A faithful, word-for-word transcription of all the data is what is needed.

■ ■ ■ ■ ■ ■ ■

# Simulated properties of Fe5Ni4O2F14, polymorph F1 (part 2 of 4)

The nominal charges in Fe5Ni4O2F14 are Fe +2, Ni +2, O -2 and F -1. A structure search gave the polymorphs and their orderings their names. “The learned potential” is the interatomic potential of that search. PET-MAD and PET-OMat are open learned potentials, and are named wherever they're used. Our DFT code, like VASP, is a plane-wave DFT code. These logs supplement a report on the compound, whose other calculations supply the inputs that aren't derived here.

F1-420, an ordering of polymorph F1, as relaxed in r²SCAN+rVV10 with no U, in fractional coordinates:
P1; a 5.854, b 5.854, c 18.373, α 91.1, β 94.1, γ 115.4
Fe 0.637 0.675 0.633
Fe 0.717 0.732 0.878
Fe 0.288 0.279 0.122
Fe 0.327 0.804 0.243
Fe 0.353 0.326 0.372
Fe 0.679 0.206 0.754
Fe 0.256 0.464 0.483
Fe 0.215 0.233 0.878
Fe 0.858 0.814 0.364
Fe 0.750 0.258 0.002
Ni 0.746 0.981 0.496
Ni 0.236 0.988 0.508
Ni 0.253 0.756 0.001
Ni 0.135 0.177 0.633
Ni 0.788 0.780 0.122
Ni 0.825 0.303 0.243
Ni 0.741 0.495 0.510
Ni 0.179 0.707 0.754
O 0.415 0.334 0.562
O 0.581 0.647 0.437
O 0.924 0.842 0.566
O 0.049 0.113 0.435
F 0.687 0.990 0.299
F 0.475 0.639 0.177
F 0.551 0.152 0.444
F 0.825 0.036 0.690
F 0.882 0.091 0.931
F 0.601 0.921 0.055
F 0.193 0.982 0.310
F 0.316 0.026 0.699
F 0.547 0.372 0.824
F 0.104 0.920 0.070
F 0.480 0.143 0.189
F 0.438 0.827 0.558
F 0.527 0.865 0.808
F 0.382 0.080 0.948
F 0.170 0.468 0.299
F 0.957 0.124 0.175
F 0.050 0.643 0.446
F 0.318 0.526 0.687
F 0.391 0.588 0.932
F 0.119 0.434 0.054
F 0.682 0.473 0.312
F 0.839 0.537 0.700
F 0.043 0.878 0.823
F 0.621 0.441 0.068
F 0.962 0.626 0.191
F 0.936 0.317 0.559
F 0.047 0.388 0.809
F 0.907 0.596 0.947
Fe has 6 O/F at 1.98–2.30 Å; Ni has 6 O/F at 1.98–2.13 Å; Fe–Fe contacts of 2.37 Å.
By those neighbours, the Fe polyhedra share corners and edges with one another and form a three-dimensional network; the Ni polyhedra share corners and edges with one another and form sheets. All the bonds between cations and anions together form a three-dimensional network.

■ ■ ■ ■ ■ ■ ■

REPLY =>
# Simulated properties of Fe5Ni4O2F14, polymorph F1 (part 2 of 4)

The nominal charges in Fe5Ni4O2F14 are Fe +2, Ni +2, O -2 and F -1. A structure search gave the polymorphs and their orderings their names. “The learned potential” is the interatomic potential of that search. PET-MAD and PET-OMat are open learned potentials, and are named wherever they're used. Our DFT code, like VASP, is a plane-wave DFT code. These logs supplement a report on the compound, whose other calculations supply the inputs that aren't derived here.

F1-420, an ordering of polymorph F1, as relaxed in r²SCAN+rVV10 with no U, in fractional coordinates:
P1; a 5.854, b 5.854, c 18.373, α 91.1, β 94.1, γ 115.4
Fe 0.637 0.675 0.633
Fe 0.717 0.732 0.878
Fe 0.288 0.279 0.122
Fe 0.327 0.804 0.243
Fe 0.353 0.326 0.372
Fe 0.679 0.206 0.754
Fe 0.256 0.464 0.483
Fe 0.215 0.233 0.878
Fe 0.858 0.814 0.364
Fe 0.750 0.258 0.002
Ni 0.746 0.981 0.496
Ni 0.236 0.988 0.508
Ni 0.253 0.756 0.001
Ni 0.135 0.177 0.633
Ni 0.788 0.780 0.122
Ni 0.825 0.303 0.243
Ni 0.741 0.495 0.510
Ni 0.179 0.707 0.754
O 0.415 0.334 0.562
O 0.581 0.647 0.437
O 0.924 0.842 0.566
O 0.049 0.113 0.435
F 0.687 0.990 0.299
F 0.475 0.639 0.177
F 0.551 0.152 0.444
F 0.825 0.036 0.690
F 0.882 0.091 0.931
F 0.601 0.921 0.055
F 0.193 0.982 0.310
F 0.316 0.026 0.699
F 0.547 0.372 0.824
F 0.104 0.920 0.070
F 0.480 0.143 0.189
F 0.438 0.827 0.558
F 0.527 0.865 0.808
F 0.382 0.080 0.948
F 0.170 0.468 0.299
F 0.957 0.124 0.175
F 0.050 0.643 0.446
F 0.318 0.526 0.687
F 0.391 0.588 0.932
F 0.119 0.434 0.054
F 0.682 0.473 0.312
F 0.839 0.537 0.700
F 0.043 0.878 0.823
F 0.621 0.441 0.068
F 0.962 0.626 0.191
F 0.936 0.317 0.559
F 0.047 0.388 0.809
F 0.907 0.596 0.947
Fe has 6 O/F at 1.98–2.30 Å; Ni has 6 O/F at 1.98–2.13 Å; Fe–Fe contacts of 2.37 Å.
By those neighbours, the Fe polyhedra share corners and edges with one another and form a three-dimensional network; the Ni polyhedra share corners and edges with one another and form sheets. All the bonds between cations and anions together form a three-dimensional network.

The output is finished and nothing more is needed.